Exercise directions: Look through the records below for the line holding "As -5.244 4.786 27.138". Write it out exactly, with each following line through the line holding "Ba -1.853 2.3 31.642".

Given information:
========================================================================

Relaxed structures: P-3m1 BaMg2P2(10-11) on R3c Ag3AsSe3(11-20)

3 cells of BaMg2P2(10-11) on 2 of Ag3AsSe3(11-20), with [11-2-3] along [1-102]; the film is strained by +4.0% and −1.0% in the plane and −0.3% along its normal. The learned potential PET-MAD placed the film on the substrate, for up to three pairs of terminations. DFT then relaxed up to 6 Å on each side of the interface, with the rest of the substrate held and the rest of the film rigid, and the same atoms of each slab alone.

The interface (48 Ag, 16 As, 21 Ba, 42 Mg, 42 P and 48 Se atoms), relaxed in r2SCAN+rVV10:
217
Lattice="-3.6656 7.9337 0 -10.662 -7.9337 0 0 0 60.48" pbc="T T F"
Se -11.739 0.184 7.903
Se -4.575 0.184 7.903
Se -6.647 -3.923 8.476
Se -3.149 4.01 8.476
Ag -6.621 -1.271 8.594
Ag -3.123 6.663 8.594
Ag -9.949 -6.432 8.908
Ag -6.451 1.502 8.908
Se -9.053 -1.186 9.832
Se -1.889 -1.186 9.832
As -10.52 0.775 9.902
As -3.356 0.775 9.902
Ag -8.769 -4.113 9.97
Ag -5.271 3.82 9.97
As -12.357 -3.222 10.222
As -5.193 -3.222 10.222
Se -10.981 -5.174 10.797
Se -7.483 2.76 10.797
Ag -7.121 -0.28 11.337
Ag -3.623 7.654 11.337
Se -11.77 0.07 11.92
Se -4.606 0.07 11.92
Se -6.732 -3.594 12.068
Se -3.233 4.34 12.068
Ag -9.405 -2.084 12.259
Ag -5.907 5.85 12.259
Ag -8.799 -5.563 12.865
Ag -5.301 2.37 12.865
Ag -9.19 2.389 13.38
Ag -2.026 2.389 13.38
Ag -12.638 -2.407 13.901
Ag -5.475 -2.407 13.901
Se -8.058 0.176 13.971
Se -0.894 0.176 13.971
Se -10.104 -3.66 14.158
Se -6.606 4.274 14.158
Ag -10.501 -0.191 14.698
Ag -3.337 -0.191 14.698
Se -7.069 -4.998 15.698
Se -3.571 2.936 15.698
As -10.254 -7.009 15.885
As -8.505 -3.042 15.885
As -6.756 0.924 15.885
As -5.007 4.891 15.885
Se -12.484 -1.031 16.072
Se -5.32 -1.031 16.072
Ag -12.25 -4.158 17.073
Ag -8.752 3.776 17.073
Se -8.355 0.307 17.613
Se -1.191 0.307 17.613
Se -9.807 -3.791 17.8
Se -6.309 4.143 17.8
Ag -10.889 1.56 17.869
Ag -3.725 1.56 17.869
Ag -10.939 -1.577 18.39
Ag -3.775 -1.577 18.39
Ag -7.357 -1.577 19.057
Ag -3.858 6.356 19.057
Ag -10.806 -6.374 19.578
Se -6.225 -3.791 19.647
Ag -7.307 1.56 19.578
Se -2.727 4.143 19.647
Se -11.937 0.307 19.834
Se -4.773 0.307 19.834
Ag -8.668 -4.158 20.374
Ag -5.17 3.776 20.374
Se -8.902 -1.031 21.375
Se -1.738 -1.031 21.375
As -12.087 -3.042 21.562
As -4.923 -3.042 21.562
As -10.338 0.924 21.562
As -3.174 0.924 21.562
Se -10.651 -4.998 21.749
Se -7.153 2.936 21.749
Ag -14.083 -0.191 22.75
Ag -6.919 -0.191 22.75
Se -6.522 -3.66 23.289
Se -3.024 4.274 23.289
Ag -9.056 -2.407 23.546
Se -11.64 0.176 23.477
Se -4.476 0.176 23.477
Ag -5.558 5.526 23.546
Ag -9.106 -5.544 24.067
Ag -5.608 2.389 24.067
Ag -2.383 2.307 24.814
Ag -9.491 2.426 24.991
Ag -12.791 -2.364 25.265
Se -1.12 0.118 25.297
Se -8.081 0.26 25.302
Se -6.753 4.269 25.341
Se -10.216 -3.668 25.379
Ag -5.612 -2.323 25.36
Ag -10.435 -0.258 26.076
Ag -3.454 -0.278 26.363
As -10.295 -6.929 26.987
As -8.68 -2.92 27.088
As -5.244 4.786 27.138
Se -7.247 -4.899 27.299
Se -12.498 -0.939 27.365
As -6.975 0.94 27.4
Se -3.977 2.68 27.358
Ag -12.336 -4.284 27.588
Se -5.513 -1.021 27.674
Se -7.019 4.266 28.688
Se -10.192 -3.607 28.843
Se -0.997 0.586 28.915
Ag -2.967 -1.058 29.243
Ag -6.096 -3.825 29.337
Se -8.291 0.3 29.284
Ag -8.558 -5.856 29.404
Ag -12.161 -2.057 29.713
Ag -4.795 2.732 29.805
Mg -9.965 1.76 30.965
Mg -13.992 -0.463 31.062
Mg -6.751 4.669 31.249
Ba -5.681 -0.374 31.426
Ba -1.853 2.3 31.642
P -5.58 -3.707 31.735
P -9.028 -6.303 31.759
Ba -8.907 -3.019 31.762
P -2.155 -0.95 31.77
P -12.438 -2.391 32.106
P -5.213 2.795 32.186
P -8.802 0.077 32.406
Mg -4.249 5.153 32.914
Mg -11.308 -0.172 32.982
Mg -7.803 2.373 33.001
Mg -9.473 -5.895 34.322
Mg -5.955 -3.238 34.32
Mg -2.457 -0.586 34.306
P -8.493 -3.615 35.045
P -4.962 -0.967 35.041
P -1.376 1.689 35.005
Ba -11.838 -3.042 35.235
Ba -8.245 -0.423 35.35
Ba -4.712 2.226 35.263
P -11.705 0.192 35.51
P -8.121 2.863 35.488
P -4.579 5.492 35.455
Mg -14.224 -0.157 36.229
Mg -10.671 2.488 36.229
Mg -7.117 5.132 36.229
Mg -8.797 -3.28 37.655
Mg -5.243 -0.635 37.655
Mg -1.689 2.009 37.655
P -11.352 -3.628 38.43
P -7.798 -0.983 38.43
P -4.244 1.661 38.43
Ba -11.16 -0.4 38.622
Ba -7.606 2.244 38.622
Ba -4.052 4.889 38.622
P -7.307 -5.109 38.814
P -3.753 -2.465 38.814
P -0.199 0.18 38.814
Mg -9.86 -5.458 39.591
Mg -6.306 -2.813 39.591
Mg -2.752 -0.169 39.591
Mg -11.653 -3.292 41.017
Mg -8.099 -0.647 41.017
Mg -4.545 1.997 41.017
P -10.653 -0.996 41.792
P -7.099 1.649 41.792
P -3.545 4.294 41.792
Ba -14.015 -0.412 41.984
Ba -10.461 2.232 41.984
Ba -6.907 4.877 41.984
P -10.162 -5.121 42.176
P -6.608 -2.477 42.176
P -3.054 0.168 42.176
Mg -9.162 -2.826 42.953
Mg -5.608 -0.181 42.953
Mg -2.054 2.463 42.953
Mg -10.954 -0.66 44.379
Mg -7.4 1.985 44.379
Mg -3.846 4.63 44.379
P -13.509 -1.008 45.154
P -9.955 1.637 45.154
P -6.401 4.281 45.154
Ba -9.651 -5.714 45.346
Ba -6.097 -3.069 45.346
Ba -2.543 -0.425 45.346
P -9.463 -2.489 45.538
P -5.91 0.155 45.538
P -2.356 2.8 45.538
Mg -12.017 -2.838 46.314
Mg -8.463 -0.193 46.314
Mg -4.909 2.451 46.314
Mg -13.81 -0.672 47.741
Mg -10.256 1.973 47.741
Mg -6.702 4.617 47.741
P -9.132 -6.318 48.471
P -5.578 -3.673 48.471
P -2.024 -1.029 48.471
Ba -8.952 -3.08 48.687
Ba -5.398 -0.435 48.687
Ba -1.844 2.209 48.687
P -12.322 -2.505 48.941
P -8.768 0.14 48.941
P -5.214 2.784 48.941
Mg -11.328 -0.206 49.682
Mg -7.774 2.439 49.682
Mg -4.22 5.084 49.682
Mg -9.488 -5.9 51.005
Mg -5.934 -3.256 51.005
Mg -2.38 -0.611 51.005
P -8.433 -3.664 51.814
P -4.879 -1.019 51.814
P -1.325 1.625 51.814
Ba -11.784 -3.126 52.145
Ba -8.23 -0.482 52.145
Ba -4.676 2.163 52.145
P -11.647 0.12 52.263
P -8.093 2.765 52.263
P -4.539 5.409 52.263
Mg -14.168 -0.248 52.615
Mg -10.614 2.396 52.615
Mg -7.06 5.041 52.615

The strained slab of P-3m1 BaMg2P2(10-11) alone (21 Ba, 42 Mg and 42 P atoms), relaxed in r2SCAN+rVV10:
105
Lattice="-3.6656 7.9337 0 -10.662 -7.9337 0 0 0 34.56" pbc="T T F"
Mg -13.821 -0.59 6.651
Mg -10.267 2.055 6.65
Mg -6.713 4.699 6.651
P -9.12 -6.25 7.004
P -5.566 -3.605 7.005
P -2.012 -0.961 7.005
Ba -8.984 -3.006 7.117
Ba -5.432 -0.36 7.117
Ba -1.878 2.284 7.116
P -12.334 -2.468 7.449
P -8.78 0.176 7.45
P -5.226 2.821 7.45
Mg -11.28 -0.231 8.259
Mg -7.726 2.414 8.259
Mg -4.171 5.059 8.259
Mg -9.439 -5.926 9.583
Mg -5.886 -3.281 9.583
Mg -2.332 -0.636 9.583
P -8.447 -3.626 10.323
P -4.893 -0.981 10.324
P -1.338 1.663 10.324
Ba -11.816 -3.053 10.577
Ba -8.262 -0.408 10.578
Ba -4.708 2.237 10.578
P -11.636 0.186 10.794
P -8.082 2.83 10.794
P -4.529 5.475 10.794
Mg -14.178 -0.171 11.524
Mg -10.624 2.474 11.524
Mg -7.07 5.119 11.524
Mg -8.751 -3.294 12.95
Mg -5.197 -0.649 12.95
Mg -1.643 1.996 12.95
P -11.305 -3.642 13.725
P -7.751 -0.997 13.725
P -4.197 1.647 13.725
Ba -11.113 -0.414 13.917
Ba -7.559 2.23 13.917
Ba -4.005 4.875 13.917
P -7.26 -5.123 14.109
P -3.706 -2.479 14.109
P -0.152 0.166 14.109
Mg -9.814 -5.472 14.886
Mg -6.26 -2.827 14.886
Mg -2.706 -0.183 14.886
Mg -11.606 -3.306 16.312
Mg -8.052 -0.661 16.312
Mg -4.498 1.983 16.312
P -10.607 -1.009 17.087
P -7.053 1.635 17.087
P -3.499 4.28 17.087
Ba -13.969 -0.426 17.279
Ba -10.415 2.218 17.279
Ba -6.861 4.863 17.279
P -10.115 -5.135 17.471
P -6.561 -2.491 17.471
P -3.007 0.154 17.471
Mg -9.115 -2.84 18.247
Mg -5.561 -0.195 18.247
Mg -2.007 2.449 18.247
Mg -10.908 -0.674 19.674
Mg -7.354 1.971 19.674
Mg -3.8 4.616 19.674
P -13.462 -1.022 20.448
P -9.908 1.623 20.448
P -6.354 4.267 20.448
Ba -9.604 -5.728 20.64
Ba -6.05 -3.083 20.64
Ba -2.496 -0.439 20.64
P -9.417 -2.503 20.833
P -5.863 0.141 20.833
P -2.309 2.786 20.833
Mg -11.97 -2.852 21.609
Mg -8.416 -0.207 21.609
Mg -4.862 2.437 21.609
Mg -13.763 -0.686 23.035
Mg -10.209 1.959 23.035
Mg -6.655 4.603 23.035
P -9.085 -6.332 23.766
P -5.531 -3.687 23.766
P -1.977 -1.042 23.766
Ba -8.905 -3.094 23.982
Ba -5.351 -0.449 23.982
Ba -1.797 2.195 23.982
P -12.275 -2.519 24.236
P -8.721 0.126 24.236
P -5.167 2.771 24.236
Mg -11.282 -0.219 24.976
Mg -7.728 2.425 24.976
Mg -4.174 5.07 24.976
Mg -9.442 -5.914 26.3
Mg -5.888 -3.269 26.3
Mg -2.334 -0.625 26.3
P -8.387 -3.678 27.109
P -4.833 -1.033 27.109
P -1.279 1.611 27.109
Ba -11.738 -3.14 27.44
Ba -8.184 -0.496 27.44
Ba -4.63 2.149 27.44
P -11.601 0.106 27.558
P -8.046 2.751 27.558
P -4.492 5.395 27.558
Mg -14.122 -0.262 27.91
Mg -10.568 2.382 27.91
Mg -7.014 5.027 27.91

========================================================================

Expected answer:
As -5.244 4.786 27.138
Se -7.247 -4.899 27.299
Se -12.498 -0.939 27.365
As -6.975 0.94 27.4
Se -3.977 2.68 27.358
Ag -12.336 -4.284 27.588
Se -5.513 -1.021 27.674
Se -7.019 4.266 28.688
Se -10.192 -3.607 28.843
Se -0.997 0.586 28.915
Ag -2.967 -1.058 29.243
Ag -6.096 -3.825 29.337
Se -8.291 0.3 29.284
Ag -8.558 -5.856 29.404
Ag -12.161 -2.057 29.713
Ag -4.795 2.732 29.805
Mg -9.965 1.76 30.965
Mg -13.992 -0.463 31.062
Mg -6.751 4.669 31.249
Ba -5.681 -0.374 31.426
Ba -1.853 2.3 31.642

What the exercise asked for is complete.